ASSIGNMENT —
Please copy out the entries below exactly, beginning with the line that contains "MgAl2ZrN4 (Pc), relaxed" and ending with the line that contains "MgBeZrSiN4 (Pc), relaxed", and include nothing outside that span.

━━ INFORMATION PROVIDED ━━

Relaxed crystal structures

MgScAlSiN4 (Pc), relaxed in r2SCAN:
{"group": "Pn", "cell": {"a": 6.598, "b": 5.49, "c": 5.028, "beta": 90}, "sites": [["Sc", "2a", 0.123, 0.8418, 0], ["Mg", "2a", 0.3772, 0.3369, 0.0048], ["Si", "2a", 0.6255, 0.8212, 0.019], ["Al", "2a", 0.8732, 0.3266, 0.0156], ["N", "2a", 0.608, 0.8044, 0.3656], ["N", "2a", 0.9044, 0.3037, 0.3874], ["N", "2a", 0.1426, 0.8668, 0.4283], ["N", "2a", 0.3439, 0.341, 0.4245]]}

MgAl2ZrN4 (Pc), relaxed in r2SCAN:
{"group": "Pn", "cell": {"a": 6.664, "b": 5.688, "c": 5.098, "beta": 90}, "sites": [["Zr", "2a", 0.123, 0.8396, 0], ["Mg", "2a", 0.375, 0.3415, 0.0002], ["Al", "2a", 0.6261, 0.8219, 0.0106], ["Al", "2a", 0.8743, 0.3295, 0.0104], ["N", "2a", 0.6079, 0.8159, 0.3809], ["N", "2a", 0.8887, 0.3118, 0.38], ["N", "2a", 0.1421, 0.8506, 0.4131], ["N", "2a", 0.3601, 0.3487, 0.4167]]}

MgBeAlNbN4 (Pc), relaxed in r2SCAN:
{"group": "Pn", "cell": {"a": 6.431, "b": 5.515, "c": 4.954, "beta": 90.08}, "sites": [["Mg", "2a", 0.123, 0.845, 0], ["Nb", "2a", 0.3737, 0.3358, 0.008], ["Be", "2a", 0.6217, 0.8233, 0.0179], ["Al", "2a", 0.8708, 0.3249, 0.0109], ["N", "2a", 0.6177, 0.804, 0.3722], ["N", "2a", 0.8973, 0.3301, 0.3918], ["N", "2a", 0.1271, 0.8548, 0.4287], ["N", "2a", 0.35, 0.3441, 0.3993]]}

MgBeZrSiN4 (Pc), relaxed in r2SCAN:
{"group": "Pn", "cell": {"a": 6.413, "b": 5.556, "c": 4.9, "beta": 89.87}, "sites": [["Zr", "2a", 0.123, 0.8517, 0], ["Mg", "2a", 0.3786, 0.3532, 0.002], ["Be", "2a", 0.628, 0.803, 0.0257], ["Si", "2a", 0.8777, 0.329, 0.0194], ["N", "2a", 0.6003, 0.7962, 0.3755], ["N", "2a", 0.9008, 0.2968, 0.3724], ["N", "2a", 0.156, 0.8443, 0.431], ["N", "2a", 0.3572, 0.3639, 0.4359]]}

Mg2Al4ZrTiN8 (P1), relaxed in r2SCAN:
{"group": "P1", "cell": {"a": 6.576, "b": 5.626, "c": 5.059, "alpha": 90.02, "beta": 89.97, "gamma": 89.95}, "sites": [["Zr", "1a", 0.123, 0.838, 0], ["Ti", "1a", 0.6248, 0.162, 0.5028], ["Mg", "1a", 0.3831, 0.3374, 0.9962], ["Mg", "1a", 0.8677, 0.6599, 0.4993], ["Al", "1a", 0.6259, 0.8305, 0.0066], ["Al", "1a", 0.1274, 0.1758, 0.5099], ["Al", "1a", 0.8705, 0.3275, 0.0061], ["Al", "1a", 0.3789, 0.6721, 0.5103], ["N", "1a", 0.6064, 0.8409, 0.3809], ["N", "1a", 0.8764, 0.3033, 0.3814], ["N", "1a", 0.1402, 0.8451, 0.4154], ["N", "1a", 0.3745, 0.3419, 0.4185], ["N", "1a", 0.1104, 0.1865, 0.8823], ["N", "1a", 0.3907, 0.6862, 0.8812], ["N", "1a", 0.6445, 0.1491, 0.8822], ["N", "1a", 0.8574, 0.651, 0.9184]]}

Mg2Al4ZrSiN8 (Pm), relaxed in r2SCAN:
{"group": "Pm", "cell": {"a": 5.542, "b": 6.475, "c": 5.034, "beta": 89.77}, "sites": [["Al", "2c", 0.332, 0.2373, 0], ["Al", "2c", 0.6597, 0.2396, 0.4963], ["Mg", "1b", 0.8136, 0.5, 0.9876], ["Mg", "1a", 0.152, 0, 0.4905], ["Si", "1a", 0.8179, 0, -0.0005], ["Zr", "1b", 0.1685, 0.5, 0.4897], ["N", "2c", 0.6594, 0.2159, 0.8748], ["N", "1a", 0.1314, 0, 0.9081], ["N", "1a", 0.8058, 0, 0.3491], ["N", "2c", 0.3465, 0.2441, 0.3705], ["N", "1b", 0.8023, 0.5, 0.4125], ["N", "1b", 0.1943, 0.5, 0.9065]]}

Mg2Al4ZrSiN8 (P1), relaxed in r2SCAN:
{"group": "P1", "cell": {"a": 5.485, "b": 6.501, "c": 5.073, "alpha": 89.85, "beta": 90.1, "gamma": 90.07}, "sites": [["Al", "1a", 0.332, 0.246, 0], ["Al", "1a", 0.3505, 0.7487, -0.0003], ["Zr", "1a", 0.6797, 0.2458, 0.4887], ["Al", "1a", 0.6769, 0.7473, 0.4947], ["Mg", "1a", 0.859, 0.5109, 0.9888], ["Mg", "1a", 0.1787, -0.0162, 0.4882], ["Si", "1a", 0.8413, -0.01, -0.0014], ["Al", "1a", 0.192, 0.5069, 0.4999], ["N", "1a", 0.6798, 0.2192, 0.9101], ["N", "1a", 0.6784, 0.7827, 0.8679], ["N", "1a", 0.153, -0.0036, 0.9064], ["N", "1a", 0.8297, 0.9778, 0.3426], ["N", "1a", 0.3278, 0.2602, 0.3711], ["N", "1a", 0.3624, 0.7316, 0.368], ["N", "1a", 0.8593, 0.5142, 0.4082], ["N", "1a", 0.2206, 0.4992, 0.869]]}

Mg2Al4ZrSiN8 (P1), relaxed in r2SCAN:
{"group": "P1", "cell": {"a": 5.541, "b": 6.487, "c": 5.018, "alpha": 89.95, "beta": 90.05, "gamma": 89.71}, "sites": [["Zr", "1a", 0.33, 0.25, 0.992], ["Al", "1a", 0.3277, 0.7584, 0.0074], ["Al", "1a", 0.6739, 0.2603, 0.4948], ["Al", "1a", 0.6539, 0.7582, 0.4955], ["Mg", "1a", 0.8313, 0.5215, 0.9907], ["Mg", "1a", 0.1481, -0.0056, 0.4884], ["Si", "1a", 0.8153, 0.0001, 0.0033], ["Al", "1a", 0.1652, 0.5155, 0.499], ["N", "1a", 0.6921, 0.231, 0.875], ["N", "1a", 0.6483, 0.7939, 0.8764], ["N", "1a", 0.1215, 0.9862, 0.912], ["N", "1a", 0.7943, 0.0067, 0.3512], ["N", "1a", 0.3369, 0.2686, 0.4072], ["N", "1a", 0.3371, 0.7408, 0.3755], ["N", "1a", 0.8318, 0.5113, 0.4137], ["N", "1a", 0.1875, 0.5208, 0.8751]]}

Mg2Al4ZrSiN8 (P1), relaxed in r2SCANh:
{"group": "P1", "cell": {"a": 6.497, "b": 5.507, "c": 5, "alpha": 90.2, "beta": 89.93, "gamma": 89.85}, "sites": [["Al", "1a", 0.123, 0.836, 0.006], ["Si", "1a", 0.6248, 0.1816, 0.5105], ["Mg", "1a", 0.3883, 0.3584, 0.9942], ["Mg", "1a", 0.8593, 0.6845, 0.4991], ["Al", "1a", 0.6248, 0.8573, 0.0032], ["Zr", "1a", 0.1274, 0.1791, 0.4976], ["Al", "1a", 0.8646, 0.3482, 0.0019], ["Al", "1a", 0.3863, 0.695, 0.5139], ["N", "1a", 0.6047, 0.8877, 0.3835], ["N", "1a", 0.8439, 0.3215, 0.3808], ["N", "1a", 0.1391, 0.8263, 0.3863], ["N", "1a", 0.4088, 0.359, 0.4203], ["N", "1a", 0.1102, 0.1766, 0.9149], ["N", "1a", 0.3779, 0.7148, 0.885], ["N", "1a", 0.6439, 0.1738, 0.8571], ["N", "1a", 0.8702, 0.6791, 0.9204]]}

Mg2Al4ZrSiN8 (Pm), relaxed in r2SCAN:
{"group": "Pm", "cell": {"a": 5.412, "b": 6.334, "c": 20.285, "beta": 95.12}, "sites": [["N", "1a", 0.1739, 0, 0.005], ["N", "1b", 0.167, 0.5, 0], ["N", "2c", 0.6703, 0.2535, 0.0019], ["Al", "1a", 0.8423, 0, 0.0345], ["Al", "1b", 0.8498, 0.5, 0.0351], ["Al", "2c", 0.3469, 0.2542, 0.0348], ["N", "2c", 0.3787, 0.2775, 0.1277], ["N", "1b", 0.9028, 0.5, 0.1314], ["N", "1a", 0.8449, 0, 0.1251], ["Al", "2c", 0.7199, 0.2474, 0.1577], ["Mg", "1a", 0.213, 0, 0.1571], ["Si", "1b", 0.2329, 0.5, 0.1575], ["N", "2c", 0.7449, 0.2242, 0.2508], ["N", "1a", 0.2249, 0, 0.2612], ["N", "1b", 0.2753, 0.5, 0.2436], ["Al", "2c", 0.423, 0.2498, 0.2811], ["Mg", "1b", 0.9299, 0.5, 0.2812], ["Si", "1a", 0.9103, 0, 0.2814], ["N", "2c", 0.4569, 0.2797, 0.3738], ["N", "1b", 0.9847, 0.5, 0.3849], ["N", "1a", 0.9131, 0, 0.3673], ["Al", "2c", 0.7974, 0.2502, 0.4049], ["Mg", "1a", 0.2883, 0, 0.4001], ["Si", "1b", 0.3121, 0.5, 0.4059], ["N", "2c", 0.8245, 0.2189, 0.4975], ["N", "1a", 0.3012, 0, 0.5031], ["N", "1b", 0.3656, 0.5, 0.492], ["Al", "2c", 0.5026, 0.2439, 0.5273], ["Mg", "1b", 0.0068, 0.5, 0.5239], ["Si", "1a", 0.9968, 0, 0.5279], ["N", "2c", 0.53, 0.2512, 0.6203], ["N", "1b", 0.0337, 0.5, 0.6249], ["N", "1a", 0.0249, 0, 0.6163], ["Al", "1a", 0.3752, 0, 0.6488], ["Al", "1b", 0.3734, 0.5, 0.6505], ["Al", "2c", 0.8743, 0.2543, 0.6497], ["N", "1a", 0.4034, 0, 0.7414], ["N", "1b", 0.4108, 0.5, 0.743], ["N", "2c", 0.906, 0.2461, 0.7422], ["Zr", "1a", 0.0888, 0, 0.7965], ["Zr", "1b", 0.0866, 0.5, 0.7932], ["Zr", "2c", 0.5878, 0.2495, 0.7954], ["N", "1a", 0.7801, 0, 0.8642], ["N", "1b", 0.7806, 0.5, 0.8623], ["N", "2c", 0.2801, 0.2501, 0.8632], ["Mg", "1a", 0.4645, 0, 0.9204], ["Mg", "1b", 0.4654, 0.5, 0.9198], ["Mg", "2c", 0.9648, 0.2536, 0.92]]}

━━━

THE COMPLETED TASK —
MgAl2ZrN4 (Pc), relaxed in r2SCAN:
{"group": "Pn", "cell": {"a": 6.664, "b": 5.688, "c": 5.098, "beta": 90}, "sites": [["Zr", "2a", 0.123, 0.8396, 0], ["Mg", "2a", 0.375, 0.3415, 0.0002], ["Al", "2a", 0.6261, 0.8219, 0.0106], ["Al", "2a", 0.8743, 0.3295, 0.0104], ["N", "2a", 0.6079, 0.8159, 0.3809], ["N", "2a", 0.8887, 0.3118, 0.38], ["N", "2a", 0.1421, 0.8506, 0.4131], ["N", "2a", 0.3601, 0.3487, 0.4167]]}

MgBeAlNbN4 (Pc), relaxed in r2SCAN:
{"group": "Pn", "cell": {"a": 6.431, "b": 5.515, "c": 4.954, "beta": 90.08}, "sites": [["Mg", "2a", 0.123, 0.845, 0], ["Nb", "2a", 0.3737, 0.3358, 0.008], ["Be", "2a", 0.6217, 0.8233, 0.0179], ["Al", "2a", 0.8708, 0.3249, 0.0109], ["N", "2a", 0.6177, 0.804, 0.3722], ["N", "2a", 0.8973, 0.3301, 0.3918], ["N", "2a", 0.1271, 0.8548, 0.4287], ["N", "2a", 0.35, 0.3441, 0.3993]]}

MgBeZrSiN4 (Pc), relaxed in r2SCAN:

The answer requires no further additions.